Problem statement. Copy exactly the stretch of data below from the line with "Cu 1.262 0.716 20.916" through the line with "Cu 5.044 2.897 27.121", including both of those lines.

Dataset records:
___

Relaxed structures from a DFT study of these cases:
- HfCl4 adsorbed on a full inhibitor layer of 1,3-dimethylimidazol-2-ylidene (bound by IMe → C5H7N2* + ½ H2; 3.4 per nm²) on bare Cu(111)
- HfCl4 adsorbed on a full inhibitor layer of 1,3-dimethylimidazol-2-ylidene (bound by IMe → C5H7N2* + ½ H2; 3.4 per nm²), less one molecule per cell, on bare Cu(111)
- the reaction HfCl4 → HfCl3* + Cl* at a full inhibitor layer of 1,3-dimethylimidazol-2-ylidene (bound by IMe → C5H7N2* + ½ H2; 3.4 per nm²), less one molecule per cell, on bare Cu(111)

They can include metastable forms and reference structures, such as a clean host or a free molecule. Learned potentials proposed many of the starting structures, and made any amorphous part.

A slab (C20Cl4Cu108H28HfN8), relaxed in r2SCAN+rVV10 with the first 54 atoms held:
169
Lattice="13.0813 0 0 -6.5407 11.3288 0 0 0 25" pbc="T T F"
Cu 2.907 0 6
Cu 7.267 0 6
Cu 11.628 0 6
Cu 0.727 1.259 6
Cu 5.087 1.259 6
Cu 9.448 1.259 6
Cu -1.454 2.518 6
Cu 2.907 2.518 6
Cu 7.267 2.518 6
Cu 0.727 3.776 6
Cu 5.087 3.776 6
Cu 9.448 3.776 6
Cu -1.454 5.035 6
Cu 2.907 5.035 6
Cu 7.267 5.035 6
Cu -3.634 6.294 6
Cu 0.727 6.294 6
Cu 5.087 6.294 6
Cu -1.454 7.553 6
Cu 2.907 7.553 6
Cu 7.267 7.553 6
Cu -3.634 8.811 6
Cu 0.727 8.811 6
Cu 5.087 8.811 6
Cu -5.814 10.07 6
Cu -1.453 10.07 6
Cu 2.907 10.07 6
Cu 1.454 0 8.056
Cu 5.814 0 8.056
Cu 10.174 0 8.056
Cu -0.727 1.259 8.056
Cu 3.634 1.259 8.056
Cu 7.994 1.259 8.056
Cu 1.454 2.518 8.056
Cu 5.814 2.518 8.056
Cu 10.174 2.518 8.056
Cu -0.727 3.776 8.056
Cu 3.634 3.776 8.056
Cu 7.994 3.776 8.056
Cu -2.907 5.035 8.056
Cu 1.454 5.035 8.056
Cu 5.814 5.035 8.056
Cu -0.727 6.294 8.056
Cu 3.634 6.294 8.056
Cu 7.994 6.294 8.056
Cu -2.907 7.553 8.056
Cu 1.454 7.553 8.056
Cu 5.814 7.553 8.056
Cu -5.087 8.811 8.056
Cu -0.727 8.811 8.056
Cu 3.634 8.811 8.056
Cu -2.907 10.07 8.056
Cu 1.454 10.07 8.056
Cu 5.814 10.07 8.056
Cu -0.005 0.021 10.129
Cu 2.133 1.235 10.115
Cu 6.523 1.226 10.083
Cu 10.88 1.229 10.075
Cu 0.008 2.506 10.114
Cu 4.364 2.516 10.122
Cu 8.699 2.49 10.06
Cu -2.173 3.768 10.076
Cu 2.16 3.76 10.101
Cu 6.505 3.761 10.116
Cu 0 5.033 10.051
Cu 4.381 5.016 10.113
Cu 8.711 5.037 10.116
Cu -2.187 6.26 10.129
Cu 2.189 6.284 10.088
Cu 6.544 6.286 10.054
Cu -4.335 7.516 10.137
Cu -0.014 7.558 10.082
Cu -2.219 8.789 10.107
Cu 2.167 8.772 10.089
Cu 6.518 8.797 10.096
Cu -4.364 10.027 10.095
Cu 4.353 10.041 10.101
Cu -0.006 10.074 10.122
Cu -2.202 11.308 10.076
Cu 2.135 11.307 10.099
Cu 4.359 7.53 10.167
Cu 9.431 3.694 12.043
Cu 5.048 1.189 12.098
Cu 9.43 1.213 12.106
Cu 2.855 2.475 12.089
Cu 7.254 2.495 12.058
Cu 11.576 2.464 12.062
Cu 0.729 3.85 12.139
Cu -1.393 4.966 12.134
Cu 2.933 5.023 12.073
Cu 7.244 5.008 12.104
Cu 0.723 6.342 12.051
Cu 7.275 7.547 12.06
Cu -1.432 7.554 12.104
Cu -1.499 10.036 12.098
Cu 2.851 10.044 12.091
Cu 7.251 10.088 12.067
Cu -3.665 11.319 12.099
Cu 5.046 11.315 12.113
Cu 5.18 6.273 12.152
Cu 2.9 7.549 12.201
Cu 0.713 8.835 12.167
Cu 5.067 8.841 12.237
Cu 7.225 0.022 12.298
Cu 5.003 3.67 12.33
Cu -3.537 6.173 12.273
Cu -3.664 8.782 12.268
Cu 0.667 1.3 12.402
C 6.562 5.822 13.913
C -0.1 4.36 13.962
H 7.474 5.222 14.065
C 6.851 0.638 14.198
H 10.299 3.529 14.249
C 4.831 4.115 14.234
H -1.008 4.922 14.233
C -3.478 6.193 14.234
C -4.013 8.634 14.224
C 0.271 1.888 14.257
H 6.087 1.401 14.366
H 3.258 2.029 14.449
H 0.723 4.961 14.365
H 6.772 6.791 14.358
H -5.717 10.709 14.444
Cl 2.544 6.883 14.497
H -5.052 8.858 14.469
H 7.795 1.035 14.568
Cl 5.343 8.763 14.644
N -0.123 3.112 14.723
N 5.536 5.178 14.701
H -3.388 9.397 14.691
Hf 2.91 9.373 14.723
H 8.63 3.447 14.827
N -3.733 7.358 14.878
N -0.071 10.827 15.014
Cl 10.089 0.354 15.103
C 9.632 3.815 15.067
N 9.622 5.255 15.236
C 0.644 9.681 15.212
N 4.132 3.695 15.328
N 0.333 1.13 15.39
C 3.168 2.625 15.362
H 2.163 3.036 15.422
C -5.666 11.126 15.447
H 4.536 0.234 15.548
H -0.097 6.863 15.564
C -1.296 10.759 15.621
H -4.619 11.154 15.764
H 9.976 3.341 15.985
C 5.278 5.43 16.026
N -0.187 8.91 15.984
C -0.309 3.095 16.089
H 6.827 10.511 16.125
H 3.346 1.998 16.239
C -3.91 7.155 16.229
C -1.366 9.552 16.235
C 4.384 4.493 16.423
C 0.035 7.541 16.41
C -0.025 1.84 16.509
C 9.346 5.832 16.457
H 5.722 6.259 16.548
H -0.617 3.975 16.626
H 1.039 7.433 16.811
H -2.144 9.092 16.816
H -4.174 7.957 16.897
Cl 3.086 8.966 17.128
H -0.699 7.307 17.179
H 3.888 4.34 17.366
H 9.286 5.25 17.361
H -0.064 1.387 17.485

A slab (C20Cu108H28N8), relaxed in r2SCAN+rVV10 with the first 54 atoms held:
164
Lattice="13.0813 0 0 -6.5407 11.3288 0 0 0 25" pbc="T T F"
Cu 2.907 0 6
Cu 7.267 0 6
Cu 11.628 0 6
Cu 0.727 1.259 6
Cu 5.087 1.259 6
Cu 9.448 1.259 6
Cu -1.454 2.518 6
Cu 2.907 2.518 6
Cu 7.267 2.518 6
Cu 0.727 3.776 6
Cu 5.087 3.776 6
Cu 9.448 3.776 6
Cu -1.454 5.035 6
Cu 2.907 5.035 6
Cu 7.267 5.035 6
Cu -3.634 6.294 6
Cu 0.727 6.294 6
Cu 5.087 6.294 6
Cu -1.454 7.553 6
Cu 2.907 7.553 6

___

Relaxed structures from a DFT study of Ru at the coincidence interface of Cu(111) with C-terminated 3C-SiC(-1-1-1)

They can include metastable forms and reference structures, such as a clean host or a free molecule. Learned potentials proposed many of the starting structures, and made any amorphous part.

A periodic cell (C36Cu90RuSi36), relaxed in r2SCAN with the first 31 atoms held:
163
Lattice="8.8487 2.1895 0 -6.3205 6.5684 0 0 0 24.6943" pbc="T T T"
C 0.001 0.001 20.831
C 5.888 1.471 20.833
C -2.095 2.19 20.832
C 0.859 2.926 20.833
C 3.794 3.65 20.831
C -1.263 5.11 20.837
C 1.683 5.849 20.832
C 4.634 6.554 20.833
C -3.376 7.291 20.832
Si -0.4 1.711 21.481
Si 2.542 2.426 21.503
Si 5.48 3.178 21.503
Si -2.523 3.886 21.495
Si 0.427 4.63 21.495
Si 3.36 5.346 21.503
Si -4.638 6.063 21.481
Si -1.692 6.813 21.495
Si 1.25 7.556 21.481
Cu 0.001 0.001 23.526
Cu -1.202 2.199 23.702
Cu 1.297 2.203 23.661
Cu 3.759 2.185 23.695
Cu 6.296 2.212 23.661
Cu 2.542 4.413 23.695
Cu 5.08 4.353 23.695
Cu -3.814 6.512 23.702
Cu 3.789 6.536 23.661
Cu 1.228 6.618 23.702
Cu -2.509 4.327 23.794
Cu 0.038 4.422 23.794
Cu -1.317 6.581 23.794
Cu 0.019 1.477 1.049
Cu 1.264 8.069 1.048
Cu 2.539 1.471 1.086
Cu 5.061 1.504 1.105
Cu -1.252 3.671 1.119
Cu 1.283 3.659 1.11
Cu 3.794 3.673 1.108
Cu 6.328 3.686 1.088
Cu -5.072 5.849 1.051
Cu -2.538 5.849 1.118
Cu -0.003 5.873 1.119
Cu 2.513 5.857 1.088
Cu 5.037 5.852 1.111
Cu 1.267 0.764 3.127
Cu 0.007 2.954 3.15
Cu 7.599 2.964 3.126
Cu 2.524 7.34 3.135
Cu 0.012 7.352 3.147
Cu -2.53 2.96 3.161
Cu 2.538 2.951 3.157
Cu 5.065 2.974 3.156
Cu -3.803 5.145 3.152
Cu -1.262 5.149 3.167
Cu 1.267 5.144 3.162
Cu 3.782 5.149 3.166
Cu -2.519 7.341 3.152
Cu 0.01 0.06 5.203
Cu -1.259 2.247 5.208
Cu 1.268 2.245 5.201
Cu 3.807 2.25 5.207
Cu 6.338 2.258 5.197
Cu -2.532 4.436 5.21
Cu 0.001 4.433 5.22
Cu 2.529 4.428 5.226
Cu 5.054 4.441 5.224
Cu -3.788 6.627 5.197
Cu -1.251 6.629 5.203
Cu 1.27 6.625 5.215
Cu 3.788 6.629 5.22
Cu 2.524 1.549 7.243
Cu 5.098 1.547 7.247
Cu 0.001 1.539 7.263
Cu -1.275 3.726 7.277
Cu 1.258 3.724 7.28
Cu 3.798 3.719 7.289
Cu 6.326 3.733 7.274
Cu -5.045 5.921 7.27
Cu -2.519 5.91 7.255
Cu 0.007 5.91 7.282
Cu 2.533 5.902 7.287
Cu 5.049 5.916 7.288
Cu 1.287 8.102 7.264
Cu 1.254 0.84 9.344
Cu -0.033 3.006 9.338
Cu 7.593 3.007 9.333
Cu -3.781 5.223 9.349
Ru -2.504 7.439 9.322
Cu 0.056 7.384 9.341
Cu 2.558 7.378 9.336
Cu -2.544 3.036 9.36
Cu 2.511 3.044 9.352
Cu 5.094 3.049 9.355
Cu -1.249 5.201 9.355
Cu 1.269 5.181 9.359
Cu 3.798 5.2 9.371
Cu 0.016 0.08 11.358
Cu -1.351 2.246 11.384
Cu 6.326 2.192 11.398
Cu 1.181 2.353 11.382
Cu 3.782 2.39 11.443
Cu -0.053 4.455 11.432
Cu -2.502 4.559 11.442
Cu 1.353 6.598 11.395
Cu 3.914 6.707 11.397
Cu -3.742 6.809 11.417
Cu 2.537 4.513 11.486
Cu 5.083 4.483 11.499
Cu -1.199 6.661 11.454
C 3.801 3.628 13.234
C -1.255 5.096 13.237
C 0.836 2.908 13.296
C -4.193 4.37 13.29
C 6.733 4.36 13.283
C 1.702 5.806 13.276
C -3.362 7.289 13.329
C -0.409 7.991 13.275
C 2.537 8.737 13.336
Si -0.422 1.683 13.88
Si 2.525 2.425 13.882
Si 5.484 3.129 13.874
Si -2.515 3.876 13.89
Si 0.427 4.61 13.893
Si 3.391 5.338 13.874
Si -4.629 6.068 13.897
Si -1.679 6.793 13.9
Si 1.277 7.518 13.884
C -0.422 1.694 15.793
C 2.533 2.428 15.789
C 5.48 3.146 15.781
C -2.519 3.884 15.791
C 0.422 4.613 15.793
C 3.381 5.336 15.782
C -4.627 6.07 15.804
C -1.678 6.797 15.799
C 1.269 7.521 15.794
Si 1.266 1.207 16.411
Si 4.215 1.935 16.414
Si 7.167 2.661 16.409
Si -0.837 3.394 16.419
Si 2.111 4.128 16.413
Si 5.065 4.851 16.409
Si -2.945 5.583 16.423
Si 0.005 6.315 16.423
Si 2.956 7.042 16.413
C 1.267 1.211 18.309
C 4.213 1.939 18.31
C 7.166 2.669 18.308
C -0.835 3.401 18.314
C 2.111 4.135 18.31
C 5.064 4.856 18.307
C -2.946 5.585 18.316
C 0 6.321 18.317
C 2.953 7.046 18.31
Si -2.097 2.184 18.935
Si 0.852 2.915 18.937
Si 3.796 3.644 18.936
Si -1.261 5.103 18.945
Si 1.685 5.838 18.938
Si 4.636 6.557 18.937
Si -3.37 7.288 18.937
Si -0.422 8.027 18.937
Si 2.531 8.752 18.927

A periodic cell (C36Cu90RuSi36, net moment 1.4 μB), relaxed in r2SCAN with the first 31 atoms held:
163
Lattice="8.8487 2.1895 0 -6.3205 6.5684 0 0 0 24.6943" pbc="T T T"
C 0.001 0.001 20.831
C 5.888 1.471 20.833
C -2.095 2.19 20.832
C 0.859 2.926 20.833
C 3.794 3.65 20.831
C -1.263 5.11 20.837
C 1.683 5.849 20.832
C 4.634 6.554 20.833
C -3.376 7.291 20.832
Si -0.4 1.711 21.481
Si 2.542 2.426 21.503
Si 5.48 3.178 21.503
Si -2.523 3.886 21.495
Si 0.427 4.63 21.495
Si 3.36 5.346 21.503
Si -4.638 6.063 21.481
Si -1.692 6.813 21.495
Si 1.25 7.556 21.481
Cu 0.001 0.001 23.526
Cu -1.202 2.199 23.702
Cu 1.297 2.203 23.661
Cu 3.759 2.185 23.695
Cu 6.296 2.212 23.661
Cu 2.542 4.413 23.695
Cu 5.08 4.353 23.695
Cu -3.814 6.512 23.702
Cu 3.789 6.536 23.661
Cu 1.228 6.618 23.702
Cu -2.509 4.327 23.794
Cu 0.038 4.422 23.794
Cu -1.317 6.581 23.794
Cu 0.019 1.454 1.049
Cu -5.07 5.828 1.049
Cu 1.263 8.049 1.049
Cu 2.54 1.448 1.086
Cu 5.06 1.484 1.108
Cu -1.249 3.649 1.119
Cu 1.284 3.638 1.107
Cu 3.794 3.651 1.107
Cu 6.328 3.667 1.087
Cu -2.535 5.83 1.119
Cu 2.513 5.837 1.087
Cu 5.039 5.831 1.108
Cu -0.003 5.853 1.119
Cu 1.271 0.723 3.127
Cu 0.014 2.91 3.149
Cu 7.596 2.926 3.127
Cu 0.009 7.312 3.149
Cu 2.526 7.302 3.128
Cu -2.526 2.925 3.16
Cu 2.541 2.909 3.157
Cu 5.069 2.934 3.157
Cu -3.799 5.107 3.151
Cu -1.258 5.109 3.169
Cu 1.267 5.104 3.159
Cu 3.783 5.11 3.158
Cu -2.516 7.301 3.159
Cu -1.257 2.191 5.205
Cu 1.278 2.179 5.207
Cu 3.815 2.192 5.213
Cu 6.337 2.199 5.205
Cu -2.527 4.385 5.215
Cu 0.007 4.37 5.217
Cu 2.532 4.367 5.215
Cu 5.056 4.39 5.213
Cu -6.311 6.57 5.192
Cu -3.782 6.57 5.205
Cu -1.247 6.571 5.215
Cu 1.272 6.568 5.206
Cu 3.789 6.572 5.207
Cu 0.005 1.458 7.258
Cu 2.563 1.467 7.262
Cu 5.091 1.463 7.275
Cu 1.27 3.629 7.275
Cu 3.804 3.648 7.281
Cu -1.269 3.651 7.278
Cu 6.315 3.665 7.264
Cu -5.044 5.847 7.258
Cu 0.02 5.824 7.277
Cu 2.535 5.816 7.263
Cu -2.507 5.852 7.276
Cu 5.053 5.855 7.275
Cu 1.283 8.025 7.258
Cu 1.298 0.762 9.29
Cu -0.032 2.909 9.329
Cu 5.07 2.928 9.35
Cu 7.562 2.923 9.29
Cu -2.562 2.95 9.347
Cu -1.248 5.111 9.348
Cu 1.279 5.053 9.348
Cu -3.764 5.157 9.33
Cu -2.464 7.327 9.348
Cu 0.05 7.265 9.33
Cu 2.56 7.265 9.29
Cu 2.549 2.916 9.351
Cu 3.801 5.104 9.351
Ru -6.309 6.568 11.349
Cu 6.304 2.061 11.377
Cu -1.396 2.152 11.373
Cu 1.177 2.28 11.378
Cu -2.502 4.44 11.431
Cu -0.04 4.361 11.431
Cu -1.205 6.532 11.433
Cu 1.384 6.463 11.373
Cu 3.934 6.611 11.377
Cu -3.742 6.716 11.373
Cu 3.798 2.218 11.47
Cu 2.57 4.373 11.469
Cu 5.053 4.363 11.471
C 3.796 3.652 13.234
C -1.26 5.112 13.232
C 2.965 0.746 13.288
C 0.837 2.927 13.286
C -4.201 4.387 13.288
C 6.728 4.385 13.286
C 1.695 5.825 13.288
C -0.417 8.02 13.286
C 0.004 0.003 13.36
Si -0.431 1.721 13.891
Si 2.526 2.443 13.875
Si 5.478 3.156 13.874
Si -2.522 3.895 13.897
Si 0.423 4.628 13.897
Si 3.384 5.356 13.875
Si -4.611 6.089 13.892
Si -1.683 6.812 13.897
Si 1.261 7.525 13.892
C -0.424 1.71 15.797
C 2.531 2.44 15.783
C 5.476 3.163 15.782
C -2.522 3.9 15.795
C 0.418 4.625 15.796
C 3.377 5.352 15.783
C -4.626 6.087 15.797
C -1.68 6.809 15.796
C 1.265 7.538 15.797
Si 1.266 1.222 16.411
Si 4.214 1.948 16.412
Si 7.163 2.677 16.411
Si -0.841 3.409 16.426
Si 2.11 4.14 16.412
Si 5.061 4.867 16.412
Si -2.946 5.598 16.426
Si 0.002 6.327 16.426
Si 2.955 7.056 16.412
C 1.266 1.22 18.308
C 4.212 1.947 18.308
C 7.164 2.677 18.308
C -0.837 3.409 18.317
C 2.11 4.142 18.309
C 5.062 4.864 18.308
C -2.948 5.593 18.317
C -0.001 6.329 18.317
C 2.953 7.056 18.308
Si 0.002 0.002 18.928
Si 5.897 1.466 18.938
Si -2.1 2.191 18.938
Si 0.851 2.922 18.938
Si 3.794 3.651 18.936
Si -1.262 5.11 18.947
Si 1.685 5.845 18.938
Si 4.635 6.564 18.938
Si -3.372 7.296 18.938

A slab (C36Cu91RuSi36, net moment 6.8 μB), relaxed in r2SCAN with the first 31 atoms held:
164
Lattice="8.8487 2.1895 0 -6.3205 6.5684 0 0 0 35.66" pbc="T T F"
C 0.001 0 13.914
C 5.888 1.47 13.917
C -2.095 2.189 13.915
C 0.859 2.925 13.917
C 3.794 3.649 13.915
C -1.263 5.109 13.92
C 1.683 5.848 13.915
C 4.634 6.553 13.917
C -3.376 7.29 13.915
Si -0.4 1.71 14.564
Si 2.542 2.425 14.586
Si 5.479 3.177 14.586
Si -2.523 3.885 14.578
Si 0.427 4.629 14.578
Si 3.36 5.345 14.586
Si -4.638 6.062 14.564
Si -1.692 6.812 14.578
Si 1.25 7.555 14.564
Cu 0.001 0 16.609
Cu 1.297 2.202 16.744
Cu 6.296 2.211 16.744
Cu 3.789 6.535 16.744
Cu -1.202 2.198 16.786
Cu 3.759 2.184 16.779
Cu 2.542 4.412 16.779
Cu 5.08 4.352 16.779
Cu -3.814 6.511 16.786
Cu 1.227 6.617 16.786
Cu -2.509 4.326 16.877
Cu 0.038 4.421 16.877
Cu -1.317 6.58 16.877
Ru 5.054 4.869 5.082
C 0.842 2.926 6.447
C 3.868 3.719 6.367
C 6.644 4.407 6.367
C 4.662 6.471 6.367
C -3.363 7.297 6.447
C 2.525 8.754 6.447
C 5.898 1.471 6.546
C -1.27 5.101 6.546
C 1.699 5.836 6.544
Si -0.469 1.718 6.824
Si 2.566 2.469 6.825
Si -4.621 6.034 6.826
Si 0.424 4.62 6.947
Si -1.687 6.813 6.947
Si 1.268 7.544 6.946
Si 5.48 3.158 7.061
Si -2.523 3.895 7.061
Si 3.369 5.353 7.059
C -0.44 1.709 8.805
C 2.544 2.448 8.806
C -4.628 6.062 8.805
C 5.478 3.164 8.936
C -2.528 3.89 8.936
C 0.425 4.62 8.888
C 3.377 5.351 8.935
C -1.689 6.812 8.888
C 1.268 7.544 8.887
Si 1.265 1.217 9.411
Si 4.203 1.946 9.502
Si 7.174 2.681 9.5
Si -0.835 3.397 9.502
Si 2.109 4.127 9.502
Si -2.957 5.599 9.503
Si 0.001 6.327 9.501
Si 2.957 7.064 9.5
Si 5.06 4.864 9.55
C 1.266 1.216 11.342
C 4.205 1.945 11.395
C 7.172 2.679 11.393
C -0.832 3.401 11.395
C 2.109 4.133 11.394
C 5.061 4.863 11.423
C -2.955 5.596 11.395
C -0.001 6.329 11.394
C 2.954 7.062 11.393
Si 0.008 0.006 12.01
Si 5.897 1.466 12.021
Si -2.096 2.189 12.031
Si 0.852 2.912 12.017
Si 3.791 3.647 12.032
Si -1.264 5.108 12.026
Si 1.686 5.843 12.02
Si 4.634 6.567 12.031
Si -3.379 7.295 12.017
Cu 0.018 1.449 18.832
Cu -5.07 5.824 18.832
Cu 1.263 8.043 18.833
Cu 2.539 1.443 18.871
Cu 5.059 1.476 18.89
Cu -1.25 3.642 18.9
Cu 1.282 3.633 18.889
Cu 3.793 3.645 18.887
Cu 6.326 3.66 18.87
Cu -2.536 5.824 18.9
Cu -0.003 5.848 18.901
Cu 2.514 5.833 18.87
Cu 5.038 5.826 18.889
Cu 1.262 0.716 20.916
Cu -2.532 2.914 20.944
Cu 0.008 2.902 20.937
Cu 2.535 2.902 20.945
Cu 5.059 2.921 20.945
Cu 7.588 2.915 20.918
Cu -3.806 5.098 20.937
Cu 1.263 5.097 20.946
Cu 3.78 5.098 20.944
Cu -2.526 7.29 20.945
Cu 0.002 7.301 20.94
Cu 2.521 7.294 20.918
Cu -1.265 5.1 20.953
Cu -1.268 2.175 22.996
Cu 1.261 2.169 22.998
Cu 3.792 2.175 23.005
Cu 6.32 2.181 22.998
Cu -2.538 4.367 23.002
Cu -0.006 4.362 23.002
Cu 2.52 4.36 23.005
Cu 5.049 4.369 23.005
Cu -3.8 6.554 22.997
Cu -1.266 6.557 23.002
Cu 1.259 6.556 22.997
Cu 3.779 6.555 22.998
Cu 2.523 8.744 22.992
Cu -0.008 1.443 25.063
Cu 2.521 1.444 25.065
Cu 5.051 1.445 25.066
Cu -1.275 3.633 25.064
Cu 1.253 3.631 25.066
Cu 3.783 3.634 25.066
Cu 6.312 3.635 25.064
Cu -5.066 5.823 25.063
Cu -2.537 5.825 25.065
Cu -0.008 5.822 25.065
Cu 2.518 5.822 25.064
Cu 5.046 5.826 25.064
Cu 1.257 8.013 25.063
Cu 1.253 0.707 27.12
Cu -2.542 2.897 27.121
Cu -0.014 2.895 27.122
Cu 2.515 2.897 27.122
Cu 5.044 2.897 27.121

___

Result.
Cu 1.262 0.716 20.916
Cu -2.532 2.914 20.944
Cu 0.008 2.902 20.937
Cu 2.535 2.902 20.945
Cu 5.059 2.921 20.945
Cu 7.588 2.915 20.918
Cu -3.806 5.098 20.937
Cu 1.263 5.097 20.946
Cu 3.78 5.098 20.944
Cu -2.526 7.29 20.945
Cu 0.002 7.301 20.94
Cu 2.521 7.294 20.918
Cu -1.265 5.1 20.953
Cu -1.268 2.175 22.996
Cu 1.261 2.169 22.998
Cu 3.792 2.175 23.005
Cu 6.32 2.181 22.998
Cu -2.538 4.367 23.002
Cu -0.006 4.362 23.002
Cu 2.52 4.36 23.005
Cu 5.049 4.369 23.005
Cu -3.8 6.554 22.997
Cu -1.266 6.557 23.002
Cu 1.259 6.556 22.997
Cu 3.779 6.555 22.998
Cu 2.523 8.744 22.992
Cu -0.008 1.443 25.063
Cu 2.521 1.444 25.065
Cu 5.051 1.445 25.066
Cu -1.275 3.633 25.064
Cu 1.253 3.631 25.066
Cu 3.783 3.634 25.066
Cu 6.312 3.635 25.064
Cu -5.066 5.823 25.063
Cu -2.537 5.825 25.065
Cu -0.008 5.822 25.065
Cu 2.518 5.822 25.064
Cu 5.046 5.826 25.064
Cu 1.257 8.013 25.063
Cu 1.253 0.707 27.12
Cu -2.542 2.897 27.121
Cu -0.014 2.895 27.122
Cu 2.515 2.897 27.122
Cu 5.044 2.897 27.121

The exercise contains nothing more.